▶ Problem to work on
Word for word, retype every entry in the listing.

▶ Data supplied
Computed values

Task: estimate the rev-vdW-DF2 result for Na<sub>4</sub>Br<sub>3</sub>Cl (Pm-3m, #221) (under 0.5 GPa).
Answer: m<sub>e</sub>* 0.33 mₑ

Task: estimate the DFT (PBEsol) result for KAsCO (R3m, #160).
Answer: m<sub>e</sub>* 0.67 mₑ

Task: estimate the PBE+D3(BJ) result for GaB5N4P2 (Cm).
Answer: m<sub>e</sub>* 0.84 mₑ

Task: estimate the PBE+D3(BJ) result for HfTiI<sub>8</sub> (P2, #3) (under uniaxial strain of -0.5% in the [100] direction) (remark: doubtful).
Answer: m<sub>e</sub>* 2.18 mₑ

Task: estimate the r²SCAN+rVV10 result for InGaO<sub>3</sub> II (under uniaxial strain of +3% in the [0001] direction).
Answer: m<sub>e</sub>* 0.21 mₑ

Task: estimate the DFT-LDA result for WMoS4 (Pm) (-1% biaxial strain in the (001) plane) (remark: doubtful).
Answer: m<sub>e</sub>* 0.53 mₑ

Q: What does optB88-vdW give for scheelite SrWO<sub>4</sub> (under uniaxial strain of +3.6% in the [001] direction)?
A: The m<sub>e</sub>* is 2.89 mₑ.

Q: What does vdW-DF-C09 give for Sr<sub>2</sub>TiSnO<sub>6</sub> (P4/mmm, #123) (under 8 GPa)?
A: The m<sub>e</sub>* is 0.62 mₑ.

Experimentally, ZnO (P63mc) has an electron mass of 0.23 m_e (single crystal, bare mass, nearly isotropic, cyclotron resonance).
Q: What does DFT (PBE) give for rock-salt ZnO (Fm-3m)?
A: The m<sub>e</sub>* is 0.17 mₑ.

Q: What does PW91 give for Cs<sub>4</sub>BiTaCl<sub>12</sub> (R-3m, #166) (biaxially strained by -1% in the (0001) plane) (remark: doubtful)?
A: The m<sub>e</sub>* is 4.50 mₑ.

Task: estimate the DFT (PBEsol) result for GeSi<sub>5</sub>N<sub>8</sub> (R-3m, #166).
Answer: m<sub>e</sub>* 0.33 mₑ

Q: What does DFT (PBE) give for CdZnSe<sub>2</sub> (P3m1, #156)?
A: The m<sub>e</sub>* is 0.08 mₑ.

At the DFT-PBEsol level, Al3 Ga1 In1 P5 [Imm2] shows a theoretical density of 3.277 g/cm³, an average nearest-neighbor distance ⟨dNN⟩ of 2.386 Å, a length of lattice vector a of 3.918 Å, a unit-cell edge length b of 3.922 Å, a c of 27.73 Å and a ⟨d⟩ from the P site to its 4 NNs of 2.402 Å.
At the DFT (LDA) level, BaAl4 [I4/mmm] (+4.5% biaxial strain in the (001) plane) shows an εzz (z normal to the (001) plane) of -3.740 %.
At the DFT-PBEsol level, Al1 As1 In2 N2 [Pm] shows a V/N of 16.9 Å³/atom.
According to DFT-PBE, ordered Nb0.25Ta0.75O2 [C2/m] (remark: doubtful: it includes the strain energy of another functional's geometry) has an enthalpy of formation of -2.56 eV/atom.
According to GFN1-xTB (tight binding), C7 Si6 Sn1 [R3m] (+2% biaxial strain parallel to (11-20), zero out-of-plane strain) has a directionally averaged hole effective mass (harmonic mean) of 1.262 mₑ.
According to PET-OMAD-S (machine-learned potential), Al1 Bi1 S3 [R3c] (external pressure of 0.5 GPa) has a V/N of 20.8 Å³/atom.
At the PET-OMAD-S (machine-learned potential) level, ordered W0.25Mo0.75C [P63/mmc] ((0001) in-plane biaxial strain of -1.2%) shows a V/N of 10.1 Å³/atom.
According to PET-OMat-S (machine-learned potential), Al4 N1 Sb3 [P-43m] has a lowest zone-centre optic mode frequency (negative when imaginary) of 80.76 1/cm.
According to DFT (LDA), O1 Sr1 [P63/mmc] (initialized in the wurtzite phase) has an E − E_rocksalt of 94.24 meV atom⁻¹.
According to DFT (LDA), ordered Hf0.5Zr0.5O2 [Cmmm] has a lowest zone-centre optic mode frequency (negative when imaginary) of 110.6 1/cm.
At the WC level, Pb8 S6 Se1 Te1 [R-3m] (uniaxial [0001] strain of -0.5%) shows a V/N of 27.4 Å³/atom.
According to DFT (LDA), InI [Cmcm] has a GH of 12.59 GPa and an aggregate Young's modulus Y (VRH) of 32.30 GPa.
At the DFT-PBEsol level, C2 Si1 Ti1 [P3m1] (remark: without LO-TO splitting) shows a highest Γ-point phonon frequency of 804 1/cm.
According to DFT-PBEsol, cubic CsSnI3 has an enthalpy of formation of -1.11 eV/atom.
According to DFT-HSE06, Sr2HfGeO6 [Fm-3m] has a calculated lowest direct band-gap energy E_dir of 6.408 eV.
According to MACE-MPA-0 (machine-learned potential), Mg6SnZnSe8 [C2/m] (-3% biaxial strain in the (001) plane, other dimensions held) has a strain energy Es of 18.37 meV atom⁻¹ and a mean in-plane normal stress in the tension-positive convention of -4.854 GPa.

▶ Solution to the exercise
Computed values

Task: estimate the rev-vdW-DF2 result for Na<sub>4</sub>Br<sub>3</sub>Cl (Pm-3m, #221) (under 0.5 GPa).
Answer: m<sub>e</sub>* 0.33 mₑ

Task: estimate the DFT (PBEsol) result for KAsCO (R3m, #160).
Answer: m<sub>e</sub>* 0.67 mₑ

Task: estimate the PBE+D3(BJ) result for GaB5N4P2 (Cm).
Answer: m<sub>e</sub>* 0.84 mₑ

Task: estimate the PBE+D3(BJ) result for HfTiI<sub>8</sub> (P2, #3) (under uniaxial strain of -0.5% in the [100] direction) (remark: doubtful).
Answer: m<sub>e</sub>* 2.18 mₑ

Task: estimate the r²SCAN+rVV10 result for InGaO<sub>3</sub> II (under uniaxial strain of +3% in the [0001] direction).
Answer: m<sub>e</sub>* 0.21 mₑ

Task: estimate the DFT-LDA result for WMoS4 (Pm) (-1% biaxial strain in the (001) plane) (remark: doubtful).
Answer: m<sub>e</sub>* 0.53 mₑ

Q: What does optB88-vdW give for scheelite SrWO<sub>4</sub> (under uniaxial strain of +3.6% in the [001] direction)?
A: The m<sub>e</sub>* is 2.89 mₑ.

Q: What does vdW-DF-C09 give for Sr<sub>2</sub>TiSnO<sub>6</sub> (P4/mmm, #123) (under 8 GPa)?
A: The m<sub>e</sub>* is 0.62 mₑ.

Experimentally, ZnO (P63mc) has an electron mass of 0.23 m_e (single crystal, bare mass, nearly isotropic, cyclotron resonance).
Q: What does DFT (PBE) give for rock-salt ZnO (Fm-3m)?
A: The m<sub>e</sub>* is 0.17 mₑ.

Q: What does PW91 give for Cs<sub>4</sub>BiTaCl<sub>12</sub> (R-3m, #166) (biaxially strained by -1% in the (0001) plane) (remark: doubtful)?
A: The m<sub>e</sub>* is 4.50 mₑ.

Task: estimate the DFT (PBEsol) result for GeSi<sub>5</sub>N<sub>8</sub> (R-3m, #166).
Answer: m<sub>e</sub>* 0.33 mₑ

Q: What does DFT (PBE) give for CdZnSe<sub>2</sub> (P3m1, #156)?
A: The m<sub>e</sub>* is 0.08 mₑ.

At the DFT-PBEsol level, Al3 Ga1 In1 P5 [Imm2] shows a theoretical density of 3.277 g/cm³, an average nearest-neighbor distance ⟨dNN⟩ of 2.386 Å, a length of lattice vector a of 3.918 Å, a unit-cell edge length b of 3.922 Å, a c of 27.73 Å and a ⟨d⟩ from the P site to its 4 NNs of 2.402 Å.
At the DFT (LDA) level, BaAl4 [I4/mmm] (+4.5% biaxial strain in the (001) plane) shows an εzz (z normal to the (001) plane) of -3.740 %.
At the DFT-PBEsol level, Al1 As1 In2 N2 [Pm] shows a V/N of 16.9 Å³/atom.
According to DFT-PBE, ordered Nb0.25Ta0.75O2 [C2/m] (remark: doubtful: it includes the strain energy of another functional's geometry) has an enthalpy of formation of -2.56 eV/atom.
According to GFN1-xTB (tight binding), C7 Si6 Sn1 [R3m] (+2% biaxial strain parallel to (11-20), zero out-of-plane strain) has a directionally averaged hole effective mass (harmonic mean) of 1.262 mₑ.
According to PET-OMAD-S (machine-learned potential), Al1 Bi1 S3 [R3c] (external pressure of 0.5 GPa) has a V/N of 20.8 Å³/atom.
At the PET-OMAD-S (machine-learned potential) level, ordered W0.25Mo0.75C [P63/mmc] ((0001) in-plane biaxial strain of -1.2%) shows a V/N of 10.1 Å³/atom.
According to PET-OMat-S (machine-learned potential), Al4 N1 Sb3 [P-43m] has a lowest zone-centre optic mode frequency (negative when imaginary) of 80.76 1/cm.
According to DFT (LDA), O1 Sr1 [P63/mmc] (initialized in the wurtzite phase) has an E − E_rocksalt of 94.24 meV atom⁻¹.
According to DFT (LDA), ordered Hf0.5Zr0.5O2 [Cmmm] has a lowest zone-centre optic mode frequency (negative when imaginary) of 110.6 1/cm.
At the WC level, Pb8 S6 Se1 Te1 [R-3m] (uniaxial [0001] strain of -0.5%) shows a V/N of 27.4 Å³/atom.
According to DFT (LDA), InI [Cmcm] has a GH of 12.59 GPa and an aggregate Young's modulus Y (VRH) of 32.30 GPa.
At the DFT-PBEsol level, C2 Si1 Ti1 [P3m1] (remark: without LO-TO splitting) shows a highest Γ-point phonon frequency of 804 1/cm.
According to DFT-PBEsol, cubic CsSnI3 has an enthalpy of formation of -1.11 eV/atom.
According to DFT-HSE06, Sr2HfGeO6 [Fm-3m] has a calculated lowest direct band-gap energy E_dir of 6.408 eV.
According to MACE-MPA-0 (machine-learned potential), Mg6SnZnSe8 [C2/m] (-3% biaxial strain in the (001) plane, other dimensions held) has a strain energy Es of 18.37 meV atom⁻¹ and a mean in-plane normal stress in the tension-positive convention of -4.854 GPa.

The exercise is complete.